DESCRIPTION OF THE TASK: Output only the stretch of the listing that starts at the line containing "Calculations on a neutral O" and ends at the line containing "Calculations on a neutral Sc", reproduced exactly with both ends.

DATASET EXTRACT:
With MACE-MPA-0 (machine-learned potential), we obtain for neutral interstitial B in Rh3Ti2Mg (P4/mmm, #123) (pure-element reservoirs, 24-atom supercell) an E_f of 1.59 eV.
Calculations on a neutral O vacancy (next to 1 Mg, 2 Rh and 1 Zn) in Zn2Rh3MgO8 (R-3m, #166) (pure-element reservoirs, 28-atom supercell) with SevenNet-l3i5 (machine-learned potential) yield an E_f of 3.19 eV.
Calculations on a neutral Ga antisite on the Zn site in Ga2ZnY (P4/mmm, #123) (pure-element reservoirs, 32-atom supercell) with PBEsol yield an E_f of -0.38 eV.
Calculations on neutral interstitial H in AlNiTi2 (P4/mmm, #123) (pure-element reservoirs, 32-atom supercell) with r2SCAN yield an E_f of -0.37 eV.
With r2SCAN, we obtain for a neutral Ni antisite on the Pb site (7-fold site) in Pb4Ni3La4 (R3, #146) (pure-element reservoirs, 33-atom supercell) an E_f of -0.28 eV.
Calculations on a neutral S vacancy (next to 1 V and 2 W) in NbWV2S8 (Pmm2) (24-atom cell, from the pure elements) with HSE06+D3(BJ) (remark: doubtful: it includes the strain energy of another functional's geometry) yield an E_f of 3.79 eV.
With r2SCAN, we obtain for a neutral Na vacancy in TlNaS3 (Cm, #8) (pure-element reservoirs, 30-atom supercell) an E_f of 2.63 eV.
Calculations on a neutral Se antisite on the S site (next to 3 Ta) in TaHfS2Se2 (P3m1, #156) (pure-element reservoirs, 24-atom supercell) with PET-OMat-S (machine-learned potential) (remark: doubtful: it includes the strain energy of another functional's geometry) yield an E_f of 0.33 eV.
Calculations on a neutral Au antisite on the Hf site in AuHf4S8 (I-4m2, #119) (pure-element reservoirs, 26-atom supercell) with r²SCAN+rVV10 (remark: doubtful: it includes the strain energy of another functional's geometry) yield an E_f of 4.95 eV.
Calculations on a neutral Sc vacancy (site 1 of 2) in Sc6Ge2PTe3 (C2/m, #12) (pure-element reservoirs, 36-atom supercell) with r²SCAN+SOC (remark: doubtful: it includes the strain energy of another functional's geometry) yield an E_f of 3.58 eV.
With PBEsol, we obtain for a neutral Cu vacancy in In4CuMg (I4/mcm, #140) (pure-element reservoirs, 24-atom supercell) an E_f of 0.51 eV.
Calculations on a neutral vanadium antisite on the Ir site (next to 10 Ir and 2 V) in Ir7V (Fm-3m, #225) (32-atom supercell, Ir-rich conditions) with PBEsol yield an E_f of 1.11 eV.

EXERCISE RESPONSE:
Calculations on a neutral O vacancy (next to 1 Mg, 2 Rh and 1 Zn) in Zn2Rh3MgO8 (R-3m, #166) (pure-element reservoirs, 28-atom supercell) with SevenNet-l3i5 (machine-learned potential) yield an E_f of 3.19 eV.
Calculations on a neutral Ga antisite on the Zn site in Ga2ZnY (P4/mmm, #123) (pure-element reservoirs, 32-atom supercell) with PBEsol yield an E_f of -0.38 eV.
Calculations on neutral interstitial H in AlNiTi2 (P4/mmm, #123) (pure-element reservoirs, 32-atom supercell) with r2SCAN yield an E_f of -0.37 eV.
With r2SCAN, we obtain for a neutral Ni antisite on the Pb site (7-fold site) in Pb4Ni3La4 (R3, #146) (pure-element reservoirs, 33-atom supercell) an E_f of -0.28 eV.
Calculations on a neutral S vacancy (next to 1 V and 2 W) in NbWV2S8 (Pmm2) (24-atom cell, from the pure elements) with HSE06+D3(BJ) (remark: doubtful: it includes the strain energy of another functional's geometry) yield an E_f of 3.79 eV.
With r2SCAN, we obtain for a neutral Na vacancy in TlNaS3 (Cm, #8) (pure-element reservoirs, 30-atom supercell) an E_f of 2.63 eV.
Calculations on a neutral Se antisite on the S site (next to 3 Ta) in TaHfS2Se2 (P3m1, #156) (pure-element reservoirs, 24-atom supercell) with PET-OMat-S (machine-learned potential) (remark: doubtful: it includes the strain energy of another functional's geometry) yield an E_f of 0.33 eV.
Calculations on a neutral Au antisite on the Hf site in AuHf4S8 (I-4m2, #119) (pure-element reservoirs, 26-atom supercell) with r²SCAN+rVV10 (remark: doubtful: it includes the strain energy of another functional's geometry) yield an E_f of 4.95 eV.
Calculations on a neutral Sc vacancy (site 1 of 2) in Sc6Ge2PTe3 (C2/m, #12) (pure-element reservoirs, 36-atom supercell) with r²SCAN+SOC (remark: doubtful: it includes the strain energy of another functional's geometry) yield an E_f of 3.58 eV.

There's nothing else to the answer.